# [The problem]
For the entries below, say how many lines hold the word "orthorhombic", with the number as the only reply.

[Records drawn from a dataset]

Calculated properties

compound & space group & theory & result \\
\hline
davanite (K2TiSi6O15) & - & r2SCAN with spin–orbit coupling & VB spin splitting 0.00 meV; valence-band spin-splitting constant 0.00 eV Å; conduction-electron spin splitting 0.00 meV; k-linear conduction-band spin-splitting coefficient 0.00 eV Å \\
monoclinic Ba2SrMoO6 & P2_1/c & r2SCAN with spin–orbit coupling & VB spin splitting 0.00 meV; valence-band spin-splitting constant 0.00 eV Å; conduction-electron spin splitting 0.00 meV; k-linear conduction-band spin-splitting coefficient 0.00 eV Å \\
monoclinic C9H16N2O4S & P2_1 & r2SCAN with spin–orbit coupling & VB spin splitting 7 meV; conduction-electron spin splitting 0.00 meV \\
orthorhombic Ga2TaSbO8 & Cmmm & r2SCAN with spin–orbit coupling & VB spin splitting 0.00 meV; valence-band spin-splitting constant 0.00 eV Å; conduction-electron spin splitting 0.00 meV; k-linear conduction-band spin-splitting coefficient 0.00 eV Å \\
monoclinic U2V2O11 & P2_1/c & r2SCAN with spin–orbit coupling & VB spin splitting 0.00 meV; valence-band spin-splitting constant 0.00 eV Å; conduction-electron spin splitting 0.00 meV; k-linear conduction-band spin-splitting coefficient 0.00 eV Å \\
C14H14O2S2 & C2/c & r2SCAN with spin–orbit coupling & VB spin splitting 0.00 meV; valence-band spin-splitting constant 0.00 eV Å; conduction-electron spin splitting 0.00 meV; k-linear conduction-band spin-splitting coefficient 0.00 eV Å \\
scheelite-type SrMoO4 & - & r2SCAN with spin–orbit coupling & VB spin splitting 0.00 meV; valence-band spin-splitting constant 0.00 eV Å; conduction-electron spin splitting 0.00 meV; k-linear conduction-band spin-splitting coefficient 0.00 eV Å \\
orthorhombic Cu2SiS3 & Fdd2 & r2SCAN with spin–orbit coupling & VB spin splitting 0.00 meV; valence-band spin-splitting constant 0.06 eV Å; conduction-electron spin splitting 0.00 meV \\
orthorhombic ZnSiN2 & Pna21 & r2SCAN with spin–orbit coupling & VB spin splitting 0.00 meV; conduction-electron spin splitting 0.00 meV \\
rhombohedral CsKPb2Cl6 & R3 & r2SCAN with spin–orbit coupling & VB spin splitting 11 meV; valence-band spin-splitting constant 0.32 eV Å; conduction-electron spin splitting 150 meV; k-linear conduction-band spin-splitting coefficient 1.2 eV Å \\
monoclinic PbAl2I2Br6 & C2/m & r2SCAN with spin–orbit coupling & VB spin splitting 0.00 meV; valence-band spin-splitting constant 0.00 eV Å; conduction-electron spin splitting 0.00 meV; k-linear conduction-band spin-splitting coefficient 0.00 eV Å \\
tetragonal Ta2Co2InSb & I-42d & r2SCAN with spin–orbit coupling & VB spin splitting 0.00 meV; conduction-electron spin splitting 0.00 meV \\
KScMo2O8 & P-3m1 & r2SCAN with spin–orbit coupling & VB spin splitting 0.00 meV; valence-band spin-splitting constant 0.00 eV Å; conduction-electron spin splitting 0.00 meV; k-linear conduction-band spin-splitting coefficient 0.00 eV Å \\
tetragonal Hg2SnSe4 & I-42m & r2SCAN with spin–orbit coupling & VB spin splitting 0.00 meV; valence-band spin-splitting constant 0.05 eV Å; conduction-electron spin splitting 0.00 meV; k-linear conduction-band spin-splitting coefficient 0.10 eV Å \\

# [Result for this task]
3